*WHAT IS NEEDED*
Of the records that follow, copy only the lines from the line containing "According to PBE, Hf4ZrC4O" to the line containing "Pb3HfNb2O9 & Cmmm", both included, exactly as written.

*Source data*
┏━━
Simulation summary

With r²SCAN+rVV10, we obtain for the reaction MoO2Cl2 → MoO2Cl* + Cl* on clean TiN(100) surface (A = 1.16 nm² per cell) a partial charge of the reacting Ti atom at the transition state from Bader analysis of 1.86 e, a partial charge of the reacting Mo atom at the transition state from Bader analysis of 1.70 e and a partial charge of the reacting Cl atom at the transition state from Bader analysis of -0.72 e.
With r²SCAN+rVV10, we obtain for the etch step *TiF2 + HF(g) → *TiF2-F + H (on 1 O) (HF splitting its H-F bond; once the site has reacted with 2 HF) on clean anatase TiO2 (101) slab (surface area of 1.16 nm² per cell) a TS Bader partial charge on the reacting Ti atom of 2.43 e, a TS Bader partial charge on the reacting O atom of -1.15 e, a TS Bader partial charge on the reacting F atom of -0.76 e and a TS Bader partial charge on the reacting H atom of 0.71 e.
With r²SCAN+rVV10, we obtain for the reaction Hf(NMe2)4 → C8H23HfN4* + H* (by C-H scission; Hf(NMe2)4 = tetrakis(dimethylamido)hafnium) at a full inhibitor layer of acetylacetone (enol) (bound by Hacac → C5H7O2* + H*; 2.6 per nm²) on clean C54-TiSi2(001) (A = 1.57 nm² per cell) (remark: the slab has a lower form) a partial charge of the reacting Ti atom at the transition state from Bader analysis of 1.36 e, a partial charge of the reacting Si atom at the transition state from Bader analysis of -0.62 e, a partial charge of the reacting C atom at the transition state from Bader analysis of 0.52 e and a partial charge of the reacting H atom at the transition state from Bader analysis of -0.53 e.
Calculated properties

compound & space group & system & functional & remark & surface energy [J/m²] \\
\hline
MgYPt$_4$Al$_2$ & R-3m & (11-20) facet, 6.4 Å thick film & r2SCAN+D3(BJ)-ATM & doubtful: it includes the strain energy of another functional's geometry & 1.7 \\
BaCu2P2 & P4/nmm & (100) surface, 4.2 Å film & DFT (PBEsol) & - & 0.7 \\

reaction EtCpH* → (EtCp)* + H* on Co/Si-terminated CoSi2(110), EtCpH: 1-ethylcyclopentadiene | RPBE//rev-vdW-DF2 (remark: not checked against measurements) | reaction energy (each species adsorbed separately) -0.10 eV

K3FeSi2O7 (space group P63/mmc) / PBE+U / atomic volume 14.2 A^3/atom
orthorhombic SnSi₄Ge₅ (space group Imm2, #44), (001) biaxial strain, ε = +1% / DFT-r2SCAN / cell length a 4.034 angstrom / unit cell dimension b 20.19 angstrom / c-axis length 5.614 angstrom / crystallographic density Dx 4.315 g/cc / mean nearest-neighbor separation 2.427 angstrom / shortest Si nearest-neighbour distance 2.404 angstrom
hexagonal HfNbN₂ (space group P6̄m2, #187) / DFT-PBEsol / crystallographic density Dx 11.21 g/cc / mean nearest-neighbor separation 2.230 angstrom / cell length a 2.990 angstrom / c-axis length 5.726 angstrom / average distance from the Nb site to its 6 nearest neighbors 2.217 angstrom
Zr2SSe3 (space group P3m1) / PBE+D3(BJ) / atomic volume 23.7 A^3/atom
trigonal Mg₂Hg₃Zn₃S₈ (space group P3m1, #156), (0001) biaxial strain, ε = +1% / MACE-MPA-0 (machine-learned potential) / atomic volume 23.7 A^3/atom
rhombohedral AuSn (space group R3̄m, #166) / DFT-PBEsol / crystallographic density Dx 11.77 g/cc / mean nearest-neighbor separation 2.833 angstrom / cell length a 3.754 angstrom / c-axis length 10.95 angstrom / shortest Au nearest-neighbor distance 2.833 angstrom; vs observed: AuSn (NiAs type, P63/mmc): density 11.6 g/cm³
tetragonal HfGeSi₄N₈ (space group I4̄, #82), ε_[001] = +0.5%, uniaxial / DFT-PBEsol / atomic volume 10.7 A^3/atom
HfZrN₂Br₂, 2D sheet, +1.5% in-plane uniaxial strain perpendicular to the shortest lattice vector / DFT-PBEsol / calculated lowest direct bandgap 2.103 eV
A15 Cr₃Ge, ε_[110] = -2%, uniaxial / DFT-PBEsol / atomic volume 11.5 A^3/atom
monoclinic ZrTiH₄ (space group C2/m, #12), (001) biaxial strain, ε = -1% / DFT-PBE / calculated Eg 0.00 eV
orthorhombic HfTiO₄ (hafnium titanate) (space group P2₁2₁2, #18), (001) biaxial strain, ε = -1% / DFT-PBE / atomic volume 11.3 A^3/atom
rhombohedral K₂Br₃ (space group R3̄c, #167), under 6 GPa / DFT-PBE / atomic volume 28.2 A^3/atom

Compound & Theory & Result \\
\hline
Bi$_{2}$OS$_{2}$(001) [P4/nmm]/CaF$_{2}$(111) [Fm-3m] & r²SCAN+rVV10 with HSE06 band edges & valence-band edge of Bi$_{2}$OS$_{2}$ above that of CaF$_{2}$ 4.29 eV; conduction-band edge of Bi$_{2}$OS$_{2}$ above that of CaF$_{2}$ -4.26 eV \\
B$_{2}$O$_{3}$(01-11) [P3$_{1}$21]/C(111) [Fd-3m] & r²SCAN+rVV10 with HSE06 band edges & valence-band edge of B$_{2}$O$_{3}$ above that of C -2.70 eV; conduction-band edge of B$_{2}$O$_{3}$ above that of C 0.513 eV \\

With r²SCAN+U, we obtain for BaFeSiO4 (P2_1) a net magnetic moment of 0.57 μB per atom. With r2SCAN, we obtain for LiFeS2 (R3m) a net magnetic moment of 0.00 μB per atom. Calculations on ScRhB (P-62m) with r2SCAN yield a net magnetic moment of 0.00 μB per atom. Calculations on LiCu2SbS4 (I-4) with HSE06 yield a net magnetic moment of 0.00 μB per atom.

compound, space group, system, method, lattice contribution to the thermal conductivity along a within one grain of size 100 nm [W/m·K], b-axis κ_ph within one 100 nm crystallite [W/m·K], lattice thermal conductivity along the c axis within a single 100 nm grain [W/m·K]
Hg₂Cd₂ZnTe₅, "I4̄m2, tetragonal", at 300 K, r2SCAN+rVV10, 0.74, 0.74, 0.35
BaP₃, "C2/m, monoclinic", at 300 K, r2SCAN+rVV10, 1.7, 1.6, 2.2
LuYO₂(O₂), "Cm, monoclinic", at 300 K, r2SCAN, 11, 10, 6.5
Ca₂InSbO₆, "P2₁/c, monoclinic", at 300 K, r2SCAN, 3.6, 3.5, 3.7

{"formula": "WMo2Co2", "sg": "I4mm", "case": "(110) surface, 8.8 Å film", "xc": "mBEEF", "calculated band gap [eV]": 0.00}
{"formula": "Rh2NiZn3(10-10) slab", "sg": "P-3m1", "case": "film thickness 7.2 Å", "xc": "HSE06", "calculated band gap [eV]": 0.00}
{"formula": "Ti3AuAl2", "sg": "Cmmm", "case": "(100) surface, 3.9 Å film", "xc": "r2SCAN", "calculated band gap [eV]": 0.00}
{"formula": "Ag8Au2Sn2Bi3Sb", "sg": "Fmm2", "xc": "rMS-RPBEl", "calculated band gap [eV]": 0.00}
{"formula": "Ba2ThAg2Se5(100) slab", "sg": "C2/m", "case": "film thickness 12.7 Å", "xc": "r2SCAN", "calculated band gap [eV]": 1.57}
{"formula": "La2RhPdGe4(110) slab", "sg": "Amm2", "case": "film thickness 4.6 Å", "xc": "HISS", "calculated band gap [eV]": 0.00}
{"formula": "Ta5Ni", "sg": "Cmmm", "xc": "PBEsol+DMFT", "calculated band gap [eV]": 0.00}
{"formula": "Sr4Sb2N(100) slab", "sg": "I4/mmm", "case": "film thickness 5.0 Å", "xc": "HSE06", "calculated band gap [eV]": 0.00}
{"formula": "SrPd5Bi2", "case": "(001) slab, thickness ≈ 12 Å, indices referred to the ordered cell", "xc": "r2SCAN", "calculated band gap [eV]": 0.00}
{"formula": "Ti3Ni", "sg": "Cmcm", "case": "(001) surface, 4.1 Å film", "xc": "HSE12s", "calculated band gap [eV]": 0.00}
{"formula": "YScIn2N4", "sg": "P4mm", "case": "(110) surface, 11.7 Å film", "xc": "MS0", "calculated band gap [eV]": 0.98}
{"formula": "ScZr3In3(0001) slab", "sg": "P6_3/m", "case": "film thickness 9.8 Å", "xc": "PBEsol", "calculated band gap [eV]": 0.00}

Task: estimate the PBEsol result for Sc2S3 (C2/m).
Answer: minimum atomic pair distance r_min 2.538 angstrom

Q: What does PBE give for M'-YTaO4 (P2/c)?
A: The minimum atomic pair distance r_min is 1.888 angstrom.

According to r2SCAN+rVV10 shifted to the HSE06 gap, C5H5Cs (Pnma) has a long-wavelength refractive index of 1.76, a high-frequency dielectric constant of 3.09, an index of refraction at 589 nm of 1.80, a long-wavelength birefringence of 0.107, a Δn at 589 nm of 0.118 and an Abbe coefficient of 28.

At the r2SCAN+U+rVV10 level, C₄H₆NiO₆ (P2₁/c) shows a mh* (DOS) of 4.4 m0, an effective density of states for holes at T = 300 K of 2.3e+20 per cm³ and a valence-band separation Ev1 − Ev2 within the VBM spin channel of 0.16 eV.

At the PBEsol level, Ge3C [P3m1] (uniaxially strained by -1.6% along [11-20]) shows a mean transverse normal strain of 0.414 %.
According to PBEsol, barium lead tin oxide (BaPb2Sn3O9) [P4/mmm] (uniaxially strained by +3% along [110]) has a mean transverse normal strain of -0.749 %.
According to PBE, chromium molybdenum nitride (CrMoN2) [P3m1] (uniaxially strained by -1% along [1-100]) has a mean transverse normal strain of 0.238 %.
According to PBEsol, ordered MgSn0.5Ge0.5O3 [R3] (uniaxially strained by -0.8% along [1-100]) has a mean transverse normal strain of 0.231 %.
According to PBE, Hf4ZrC4O [R3m] (uniaxially strained by +1.6% along [1-100]) has a mean transverse normal strain of -0.330 %.
According to PBEsol, NbMoCN [P3m1] (uniaxially strained by +1% along [1-100]) has a mean transverse normal strain of -0.274 %.
At the PBEsol level, InGaNAs [P3m1] (+2.4% uniaxial strain along [11-20]) shows a mean transverse normal strain of -0.716 %.
At the PBE+D3(BJ) level, ordered GaTe0.25Se0.75 [P3m1] (uniaxially strained by +1.5% along [1-100]) shows a mean transverse normal strain of -0.369 %.
According to PBE, BaYbPBr [R3m] (-2.4% uniaxial strain along [0001]) has a mean transverse normal strain of 0.602 %.
According to PBEsol, Bi3Sb2Te5 [R-3m] (-1% uniaxial strain along [0001]) has a mean transverse normal strain of 0.281 %.
At the r2SCAN level, ordered Hf0.25Ti0.75N [R-3m] (uniaxially strained by -1% along [0001]) shows a mean transverse normal strain of 0.267 %.
According to r2SCAN+rVV10, SiC [P-6m2] (-1% uniaxial strain along [1-100]) has a mean transverse normal strain of 0.179 %.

Simulation summary

AM05 predicts that ordered NiGe0.25Si0.75 [R3, rhombohedral] has a density of states within about 0.4 eV of the Fermi level of 0.382 states/eV per atom.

Compound & Symmetry & Case & Method & Volume [Å³ per atom] \\
\hline
WTaAs$_2$ & Pmm2, no. 25 & under uniaxial strain of -1% in the [001] direction & DFT (PBEsol) & 16.4 \\
Pb3HfNb2O9 & Cmmm & +1% biaxial strain in the (100) plane & WC & 13.6 \\
ordered NiSi$_{0.125}$Ge$_{0.875}$ & Pm, no. 6 & under biaxial strain of +1.6% in the (001) plane & SevenNet-0 (machine-learned potential) & 13.5 \\
AlGa$_5$N$_5$P & P3m1, no. 156 & under biaxial strain of +1.5% in the (0001) plane & PET-OMAD-S (machine-learned potential) & 12.7 \\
┗━━
*SOLUTION*
According to PBE, Hf4ZrC4O [R3m] (uniaxially strained by +1.6% along [1-100]) has a mean transverse normal strain of -0.330 %.
According to PBEsol, NbMoCN [P3m1] (uniaxially strained by +1% along [1-100]) has a mean transverse normal strain of -0.274 %.
At the PBEsol level, InGaNAs [P3m1] (+2.4% uniaxial strain along [11-20]) shows a mean transverse normal strain of -0.716 %.
At the PBE+D3(BJ) level, ordered GaTe0.25Se0.75 [P3m1] (uniaxially strained by +1.5% along [1-100]) shows a mean transverse normal strain of -0.369 %.
According to PBE, BaYbPBr [R3m] (-2.4% uniaxial strain along [0001]) has a mean transverse normal strain of 0.602 %.
According to PBEsol, Bi3Sb2Te5 [R-3m] (-1% uniaxial strain along [0001]) has a mean transverse normal strain of 0.281 %.
At the r2SCAN level, ordered Hf0.25Ti0.75N [R-3m] (uniaxially strained by -1% along [0001]) shows a mean transverse normal strain of 0.267 %.
According to r2SCAN+rVV10, SiC [P-6m2] (-1% uniaxial strain along [1-100]) has a mean transverse normal strain of 0.179 %.

Simulation summary

AM05 predicts that ordered NiGe0.25Si0.75 [R3, rhombohedral] has a density of states within about 0.4 eV of the Fermi level of 0.382 states/eV per atom.

Compound & Symmetry & Case & Method & Volume [Å³ per atom] \\
\hline
WTaAs$_2$ & Pmm2, no. 25 & under uniaxial strain of -1% in the [001] direction & DFT (PBEsol) & 16.4 \\
Pb3HfNb2O9 & Cmmm & +1% biaxial strain in the (100) plane & WC & 13.6 \\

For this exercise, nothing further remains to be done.